• **Task brief**
Please output exactly the part of the records below that opens with the line containing "Si 7.676 11.536 9.681" and closes with the line containing "Si 3.763 2.017 13.801", both lines included, and nothing else.

Collected data entries
:::::
Relaxed structures from a DFT study of the reaction SnCl3* → SnCl2* + Cl* (decomposition of an adsorbed fragment; the group's Cl moves to a surface Si atom that is three or more bonds from its site, and its Sn atom bonds to a surface Si atom that is three or more bonds from its site) at the two atoms of one dimer (Si-SnCl3 and Si-Cl) on otherwise clean Si(001)-2×1

They can include metastable forms and reference structures, such as a clean host or a free molecule. Learned potentials proposed many of the starting structures, and made any amorphous part.

A slab (Cl4H32Si112Sn), relaxed in r2SCAN+rVV10 with the first 64 atoms held:
149
Lattice="15.3748 0 0 0 15.3748 0 0 0 25" pbc="T T F"
H 1.922 0.789 6
H 5.766 0.789 6
H 9.609 0.789 6
H 13.453 0.789 6
H 1.922 3.055 6
H 5.766 3.055 6
H 9.609 3.055 6
H 13.453 3.055 6
H 1.922 4.633 6
H 5.766 4.633 6
H 9.609 4.633 6
H 13.453 4.633 6
H 1.922 6.899 6
H 5.766 6.899 6
H 9.609 6.899 6
H 13.453 6.899 6
H 1.922 8.476 6
H 5.766 8.476 6
H 9.609 8.476 6
H 13.453 8.476 6
H 1.922 10.742 6
H 5.766 10.742 6
H 9.609 10.742 6
H 13.453 10.742 6
H 1.922 12.32 6
H 5.766 12.32 6
H 9.609 12.32 6
H 13.453 12.32 6
H 1.922 14.586 6
H 5.766 14.586 6
H 9.609 14.586 6
H 13.453 14.586 6
Si 1.922 1.922 6.968
Si 5.766 1.922 6.968
Si 9.609 1.922 6.968
Si 13.453 1.922 6.968
Si 1.922 5.766 6.968
Si 5.766 5.766 6.968
Si 9.609 5.766 6.968
Si 13.453 5.766 6.968
Si 1.922 9.609 6.968
Si 5.766 9.609 6.968
Si 9.609 9.609 6.968
Si 13.453 9.609 6.968
Si 1.922 13.453 6.968
Si 5.766 13.453 6.968
Si 9.609 13.453 6.968
Si 13.453 13.453 6.968
Si 0 1.922 8.327
Si 3.844 1.922 8.327
Si 7.687 1.922 8.327
Si 11.531 1.922 8.327
Si 0 5.766 8.327
Si 3.844 5.766 8.327
Si 7.687 5.766 8.327
Si 11.531 5.766 8.327
Si 0 9.609 8.327
Si 3.844 9.609 8.327
Si 7.687 9.609 8.327
Si 11.531 9.609 8.327
Si 0 13.453 8.327
Si 3.844 13.453 8.327
Si 7.687 13.453 8.327
Si 11.531 13.453 8.327
Si 3.867 -0.001 9.694
Si 11.54 -0.001 9.692
Si 15.306 -0.001 9.687
Si 7.671 3.843 9.679
Si 11.563 3.843 9.683
Si 15.347 3.844 9.687
Si 3.903 3.851 9.693
Si 3.886 7.686 9.676
Si 7.642 7.688 9.676
Si 11.551 7.683 9.671
Si 15.317 7.687 9.677
Si 3.903 11.526 9.692
Si 7.676 11.536 9.681
Si 11.577 11.537 9.673
Si 15.354 11.53 9.69
Si 7.634 15.373 9.687
Si 1.912 7.687 10.915
Si 9.597 7.69 10.932
Si 9.635 11.544 10.948
Si 1.889 15.37 10.945
Si 1.937 3.842 10.957
Si 9.615 3.857 10.966
Si 1.943 11.526 10.965
Si 9.579 15.362 10.965
Si 5.803 3.842 11.14
Si 13.457 3.822 11.121
Si 5.761 7.69 11.136
Si 13.43 7.689 11.123
Si 5.8 11.54 11.134
Si 13.463 11.553 11.12
Si 13.421 15.368 11.15
Si 5.75 15.367 11.152
Si 9.656 9.609 12.226
Si 1.928 1.914 12.287
Si 9.605 1.923 12.271
Si 1.974 5.796 12.271
Si 9.607 5.788 12.277
Si 1.987 9.57 12.286
Si 9.6 13.448 12.302
Si 1.929 13.455 12.295
Si 13.37 5.748 12.498
Si 5.807 5.765 12.543
Si 5.817 9.618 12.529
Si 13.365 9.628 12.498
Si 5.792 1.921 12.551
Si 13.43 1.918 12.556
Si 5.808 13.446 12.568
Si 13.419 13.448 12.566
Si 0.018 5.725 13.73
Si 7.873 9.581 13.714
Si 0.014 9.66 13.729
Si 0.09 1.804 13.81
Si 7.808 1.811 13.822
Si 3.763 2.017 13.801
Si 11.405 2.006 13.809
Si 3.781 5.679 13.783
Si 11.38 5.704 13.792
Si 7.809 5.873 13.839
Si 3.801 9.689 13.796
Si 11.384 9.711 13.794
Si 3.771 13.347 13.808
Si 11.409 13.296 13.849
Si 7.828 13.492 13.84
Si 0.085 13.568 13.812
Si 1.072 3.793 14.524
Si 0.916 7.696 14.491
Si 1.073 11.584 14.528
Si 10.532 15.336 14.541
Si 8.709 3.838 14.553
Si 2.883 15.367 14.55
Si 3.26 7.681 14.903
Si 10.89 7.707 14.93
Si 8.544 11.496 14.895
Si 8.462 7.766 15.131
Si 0.652 -0.001 15.248
Si 3.277 3.856 15.237
Si 10.926 3.854 15.228
Si 3.277 11.512 15.244
Si 8.314 15.354 15.249
Si 10.935 11.49 15.328
Cl 11.912 7.658 16.74
Cl 7.477 11.247 16.782
Cl 3.584 7.642 16.951
Sn 7.23 8.514 17.486
Cl 9.208 8.643 18.809

A slab (Cl4H32Si112Sn), relaxed in r2SCAN+rVV10 with the first 64 atoms held:
149
Lattice="15.3748 0 0 0 15.3748 0 0 0 25" pbc="T T F"
H 1.922 0.789 6
H 5.766 0.789 6
H 9.609 0.789 6
H 13.453 0.789 6
H 1.922 3.055 6
H 5.766 3.055 6
H 9.609 3.055 6
H 13.453 3.055 6
H 1.922 4.633 6
H 5.766 4.633 6
H 9.609 4.633 6
H 13.453 4.633 6
H 1.922 6.899 6
H 5.766 6.899 6
H 9.609 6.899 6
H 13.453 6.899 6
H 1.922 8.476 6
H 5.766 8.476 6
H 9.609 8.476 6
H 13.453 8.476 6
H 1.922 10.742 6
H 5.766 10.742 6
H 9.609 10.742 6
H 13.453 10.742 6
H 1.922 12.32 6
H 5.766 12.32 6
H 9.609 12.32 6
H 13.453 12.32 6
H 1.922 14.586 6
H 5.766 14.586 6
H 9.609 14.586 6
H 13.453 14.586 6
Si 1.922 1.922 6.968
Si 5.766 1.922 6.968
Si 9.609 1.922 6.968
Si 13.453 1.922 6.968
Si 1.922 5.766 6.968
Si 5.766 5.766 6.968
Si 9.609 5.766 6.968
Si 13.453 5.766 6.968
Si 1.922 9.609 6.968
Si 5.766 9.609 6.968
Si 9.609 9.609 6.968
Si 13.453 9.609 6.968
Si 1.922 13.453 6.968
Si 5.766 13.453 6.968
Si 9.609 13.453 6.968
Si 13.453 13.453 6.968
Si 0 1.922 8.327
Si 3.844 1.922 8.327
Si 7.687 1.922 8.327
Si 11.531 1.922 8.327
Si 0 5.766 8.327
Si 3.844 5.766 8.327
Si 7.687 5.766 8.327
Si 11.531 5.766 8.327
Si 0 9.609 8.327
Si 3.844 9.609 8.327
Si 7.687 9.609 8.327
Si 11.531 9.609 8.327
Si 0 13.453 8.327
Si 3.844 13.453 8.327
Si 7.687 13.453 8.327
Si 11.531 13.453 8.327
Si 3.876 0.005 9.684
Si 11.564 -0.001 9.698
Si 15.337 0.002 9.671
Si 3.873 3.839 9.669
Si 7.646 3.845 9.675
Si 11.585 3.838 9.69
Si 15.356 3.841 9.69
Si 3.851 7.692 9.679
Si 7.633 7.69 9.689
Si 11.571 7.691 9.681
Si 15.341 7.687 9.666
Si 3.882 11.528 9.681
Si 7.64 11.531 9.679
Si 11.572 11.528 9.696
Si 15.351 11.535 9.685
Si 7.658 15.367 9.709
Si 1.91 0.009 10.938
Si 9.607 3.822 10.931
Si 9.607 7.679 10.941
Si 9.594 11.5 10.947
Si 1.941 3.862 10.961
Si 1.897 7.688 10.954
Si 1.933 11.523 10.954
Si 9.62 15.363 11.006
Si 5.758 0.018 11.146
Si 13.463 0.017 11.126
Si 5.753 3.841 11.104
Si 13.477 3.842 11.147
Si 5.729 7.703 11.12
Si 13.466 7.683 11.108
Si 5.765 11.517 11.137
Si 13.469 11.537 11.143
Si 9.682 5.748 12.234
Si 1.923 1.926 12.266
Si 9.612 1.936 12.315
Si 1.948 5.776 12.293
Si 1.92 9.609 12.278
Si 9.545 9.59 12.291
Si 9.609 13.386 12.321
Si 1.922 13.462 12.255
Si 5.703 5.765 12.477
Si 13.526 5.778 12.526
Si 13.519 9.597 12.514
Si 5.71 13.456 12.519
Si 13.507 13.476 12.534
Si 5.747 1.949 12.552
Si 13.478 1.919 12.56
Si 5.709 9.602 12.56
Si 7.783 5.772 13.588
Si 11.485 5.783 13.733
Si 11.463 9.558 13.697
Si 0.131 1.83 13.815
Si 11.432 1.898 13.792
Si 3.73 2.055 13.81
Si 7.76 2.055 13.844
Si 3.729 5.745 13.818
Si 0.14 5.905 13.829
Si 0.125 9.469 13.832
Si 7.732 9.529 13.821
Si 3.686 9.66 13.802
Si 3.715 13.35 13.805
Si 7.718 13.435 13.779
Si 0.138 13.569 13.809
Si 11.506 13.597 13.822
Si 2.862 0.018 14.54
Si 1.016 3.873 14.536
Si 0.993 11.513 14.521
Si 8.69 0.038 14.56
Si 10.721 11.568 14.555
Si 10.861 3.872 14.949
Si 3.061 7.708 14.977
Si 10.767 7.669 14.953
Si 8.364 11.506 14.956
Si 8.464 3.968 15.059
Si 8.373 7.596 15.055
Si 10.913 0.049 15.194
Si 3.245 3.887 15.238
Si 3.211 11.515 15.225
Si 0.643 0.011 15.269
Si 0.641 7.685 15.328
Sn 6.842 5.735 16.253
Cl 11.662 3.867 16.865
Cl 3.959 7.806 16.878
Cl 11.591 7.756 16.852
Cl 7.924 11.519 16.975

A slab (Cl4H32Si112Sn), relaxed in r2SCAN+rVV10 with the first 64 atoms held:
149
Lattice="15.3748 0 0 0 15.3748 0 0 0 25" pbc="T T F"
H 1.922 0.789 6
H 5.766 0.789 6
H 9.609 0.789 6
H 13.453 0.789 6
H 1.922 3.055 6
H 5.766 3.055 6
H 9.609 3.055 6
H 13.453 3.055 6
H 1.922 4.633 6
H 5.766 4.633 6
H 9.609 4.633 6
H 13.453 4.633 6
H 1.922 6.899 6
H 5.766 6.899 6
H 9.609 6.899 6
H 13.453 6.899 6
H 1.922 8.476 6
H 5.766 8.476 6
H 9.609 8.476 6
H 13.453 8.476 6
H 1.922 10.742 6
H 5.766 10.742 6
H 9.609 10.742 6
H 13.453 10.742 6
H 1.922 12.32 6
H 5.766 12.32 6
H 9.609 12.32 6
H 13.453 12.32 6
H 1.922 14.586 6
H 5.766 14.586 6
H 9.609 14.586 6
H 13.453 14.586 6
Si 1.922 1.922 6.968
Si 5.766 1.922 6.968
Si 9.609 1.922 6.968
Si 13.453 1.922 6.968
Si 1.922 5.766 6.968
Si 5.766 5.766 6.968
Si 9.609 5.766 6.968
Si 13.453 5.766 6.968
Si 1.922 9.609 6.968
Si 5.766 9.609 6.968
Si 9.609 9.609 6.968
Si 13.453 9.609 6.968
Si 1.922 13.453 6.968
Si 5.766 13.453 6.968
Si 9.609 13.453 6.968
Si 13.453 13.453 6.968
Si 0 1.922 8.327
Si 3.844 1.922 8.327
Si 7.687 1.922 8.327
Si 11.531 1.922 8.327
Si 0 5.766 8.327
Si 3.844 5.766 8.327
Si 7.687 5.766 8.327
Si 11.531 5.766 8.327
Si 0 9.609 8.327
Si 3.844 9.609 8.327
Si 7.687 9.609 8.327
Si 11.531 9.609 8.327
Si 0 13.453 8.327
Si 3.844 13.453 8.327
Si 7.687 13.453 8.327
Si 11.531 13.453 8.327
Si 3.874 0.004 9.684
Si 11.547 0 9.7
Si 15.335 0.002 9.67
Si 3.881 3.838 9.673
Si 7.653 3.844 9.68
Si 11.594 3.842 9.683
Si 15.365 3.842 9.688
Si 3.85 7.692 9.675
Si 7.637 7.694 9.695
Si 11.57 7.693 9.684
Si 15.338 7.686 9.669
Si 3.888 11.529 9.684
Si 7.642 11.53 9.681
Si 11.576 11.525 9.691
Si 15.36 11.533 9.682
Si 7.641 15.37 9.703
Si 1.907 0.009 10.936
Si 9.626 3.837 10.927
Si 9.603 11.509 10.942
Si 9.593 0.007 11.003
Si 1.947 3.861 10.963
Si 1.896 7.687 10.953
Si 9.613 7.693 10.957
Si 1.938 11.524 10.956
Si 13.45 0.013 11.116
Si 5.76 3.829 11.115
Si 13.483 3.846 11.138
Si 5.725 7.698 11.115
Si 13.461 7.677 11.114
Si 5.77 11.521 11.147
Si 13.475 11.524 11.13
Si 5.748 0.014 11.153
Si 9.677 5.755 12.238
Si 1.923 1.923 12.267
Si 9.562 1.959 12.31
Si 1.947 5.776 12.294
Si 1.919 9.608 12.277
Si 9.539 9.615 12.311
Si 9.55 13.404 12.298
Si 1.92 13.463 12.256
Si 13.492 1.917 12.541
Si 5.7 5.762 12.474
Si 13.519 5.77 12.534
Si 13.518 9.594 12.519
Si 5.727 13.457 12.538
Si 13.523 13.464 12.508
Si 5.761 1.937 12.57
Si 5.701 9.593 12.553
Si 7.775 5.757 13.586
Si 11.474 5.764 13.745
Si 11.471 9.53 13.725
Si 0.131 1.824 13.817
Si 3.733 2.044 13.81
Si 11.444 1.968 13.762
Si 3.728 5.743 13.82
Si 0.137 5.899 13.828
Si 0.125 9.463 13.833
Si 7.71 9.512 13.827
Si 3.683 9.654 13.802
Si 3.717 13.355 13.802
Si 7.736 13.497 13.808
Si 11.507 13.474 13.765
Si 0.136 13.565 13.809
Si 7.782 1.951 13.863
Si 2.849 0.015 14.543
Si 10.434 0.019 14.535
Si 1.016 3.867 14.536
Si 0.991 11.509 14.52
Si 10.627 11.505 14.544
Si 8.391 3.928 15.042
Si 10.781 3.881 14.972
Si 10.746 7.643 14.962
Si 3.057 7.705 14.982
Si 8.265 11.509 14.952
Si 8.353 7.579 15.059
Si 8.242 0.005 15.171
Si 3.243 3.88 15.231
Si 3.208 11.516 15.215
Si 0.626 0.006 15.277
Si 0.637 7.679 15.327
Sn 6.825 5.724 16.256
Cl 11.596 3.838 16.88
Cl 11.57 7.741 16.861
Cl 3.944 7.811 16.886
Cl 7.855 11.504 16.977

A slab (Cl4H32Si112Sn), relaxed in r2SCAN+rVV10 with the first 64 atoms held:
149
Lattice="15.3748 0 0 0 15.3748 0 0 0 25" pbc="T T F"
H 1.922 0.789 6
H 5.766 0.789 6
H 9.609 0.789 6
H 13.453 0.789 6
H 1.922 3.055 6
H 5.766 3.055 6
H 9.609 3.055 6
H 13.453 3.055 6
H 1.922 4.633 6
H 5.766 4.633 6
H 9.609 4.633 6
H 13.453 4.633 6
H 1.922 6.899 6
H 5.766 6.899 6
H 9.609 6.899 6
H 13.453 6.899 6
H 1.922 8.476 6
H 5.766 8.476 6
H 9.609 8.476 6
H 13.453 8.476 6
H 1.922 10.742 6
H 5.766 10.742 6
H 9.609 10.742 6
H 13.453 10.742 6
H 1.922 12.32 6
H 5.766 12.32 6
H 9.609 12.32 6
H 13.453 12.32 6
H 1.922 14.586 6
H 5.766 14.586 6
H 9.609 14.586 6
H 13.453 14.586 6
Si 1.922 1.922 6.968
Si 5.766 1.922 6.968
Si 9.609 1.922 6.968
Si 13.453 1.922 6.968
Si 1.922 5.766 6.968
Si 5.766 5.766 6.968
Si 9.609 5.766 6.968
Si 13.453 5.766 6.968
Si 1.922 9.609 6.968
Si 5.766 9.609 6.968
Si 9.609 9.609 6.968
Si 13.453 9.609 6.968
Si 1.922 13.453 6.968
Si 5.766 13.453 6.968
Si 9.609 13.453 6.968
Si 13.453 13.453 6.968
Si 0 1.922 8.327
Si 3.844 1.922 8.327
Si 7.687 1.922 8.327
Si 11.531 1.922 8.327
Si 0 5.766 8.327
Si 3.844 5.766 8.327
Si 7.687 5.766 8.327
Si 11.531 5.766 8.327
Si 0 9.609 8.327
Si 3.844 9.609 8.327
Si 7.687 9.609 8.327
Si 11.531 9.609 8.327
Si 0 13.453 8.327
Si 3.844 13.453 8.327
Si 7.687 13.453 8.327
Si 11.531 13.453 8.327
Si 3.864 -0.001 9.695
Si 15.315 0.003 9.68
Si 3.896 3.845 9.689
Si 7.66 3.846 9.695
Si 11.566 3.848 9.697
Si 15.345 3.839 9.682
Si 3.873 7.683 9.678
Si 7.636 7.687 9.681
Si 11.571 7.677 9.671
Si 15.345 7.684 9.68
Si 3.891 11.537 9.679
Si 7.655 11.532 9.68
Si 11.591 11.541 9.67
Si 15.363 11.537 9.677
Si 7.629 15.372 9.692
Si 11.537 15.37 9.7
Si 1.889 0.004 10.947
Si 1.932 3.835 10.943
Si 9.609 7.667 10.916
Si 9.633 11.545 10.914
Si 9.611 3.857 10.983
Si 1.921 7.689 10.953
Si 1.941 11.542 10.95
Si 9.57 15.354 10.982
Si 13.431 0.01 11.139
Si 13.465 3.832 11.136
Si 5.748 7.68 11.134
Si 13.457 7.673 11.116
Si 5.771 11.541 11.135
Si 13.481 11.548 11.116
Si 5.784 3.85 11.157
Si 5.748 15.368 11.159
Si 9.681 9.607 12.172
Si 1.922 1.921 12.278
Si 9.601 1.917 12.297
Si 1.972 5.757 12.265
Si 9.6 5.796 12.31
Si 1.996 9.617 12.272
Si 9.552 13.413 12.307
Si 1.918 13.463 12.279
Si 13.426 5.756 12.532
Si 5.729 9.61 12.513
Si 13.479 9.612 12.485
Si 13.475 13.462 12.537
Si 5.765 1.922 12.56
Si 13.455 1.922 12.569
Si 5.735 5.775 12.574
Si 5.772 13.445 12.578
Si 7.839 9.61 13.569
Si 11.463 9.609 13.71
Si 0.112 1.801 13.827
Si 7.786 1.819 13.832
Si 3.74 2.026 13.812
Si 11.423 2.03 13.83
Si 0.087 5.742 13.763
Si 3.709 5.75 13.834
Si 11.405 5.703 13.802
Si 0.105 9.622 13.755
Si 3.739 9.625 13.84
Si 3.738 13.355 13.809
Si 11.431 13.425 13.754
Si 0.109 13.584 13.826
Si 7.755 5.838 13.854
Si 7.783 13.484 13.888
Si 1.081 3.788 14.543
Si 1.142 7.679 14.506
Si 1.073 11.59 14.527
Si 2.859 0.003 14.551
Si 10.489 0.025 14.564
Si 8.708 3.83 14.579
Si 10.867 7.695 14.931
Si 10.798 11.499 14.943
Si 8.463 7.821 14.971
Si 8.398 11.426 14.954
Si 3.282 3.866 15.247
Si 10.926 3.869 15.247
Si 3.32 7.688 15.162
Si 3.267 11.513 15.226
Si 0.634 0.004 15.29
Si 8.281 15.362 15.269
Cl 11.623 7.727 16.862
Sn 7.886 9.616 16.878
Cl 11.57 11.52 16.867
Cl 5.562 9.553 17.291
Cl 8.813 9.615 19.033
:::::
• **Exercise solution**
Si 7.676 11.536 9.681
Si 11.577 11.537 9.673
Si 15.354 11.53 9.69
Si 7.634 15.373 9.687
Si 1.912 7.687 10.915
Si 9.597 7.69 10.932
Si 9.635 11.544 10.948
Si 1.889 15.37 10.945
Si 1.937 3.842 10.957
Si 9.615 3.857 10.966
Si 1.943 11.526 10.965
Si 9.579 15.362 10.965
Si 5.803 3.842 11.14
Si 13.457 3.822 11.121
Si 5.761 7.69 11.136
Si 13.43 7.689 11.123
Si 5.8 11.54 11.134
Si 13.463 11.553 11.12
Si 13.421 15.368 11.15
Si 5.75 15.367 11.152
Si 9.656 9.609 12.226
Si 1.928 1.914 12.287
Si 9.605 1.923 12.271
Si 1.974 5.796 12.271
Si 9.607 5.788 12.277
Si 1.987 9.57 12.286
Si 9.6 13.448 12.302
Si 1.929 13.455 12.295
Si 13.37 5.748 12.498
Si 5.807 5.765 12.543
Si 5.817 9.618 12.529
Si 13.365 9.628 12.498
Si 5.792 1.921 12.551
Si 13.43 1.918 12.556
Si 5.808 13.446 12.568
Si 13.419 13.448 12.566
Si 0.018 5.725 13.73
Si 7.873 9.581 13.714
Si 0.014 9.66 13.729
Si 0.09 1.804 13.81
Si 7.808 1.811 13.822
Si 3.763 2.017 13.801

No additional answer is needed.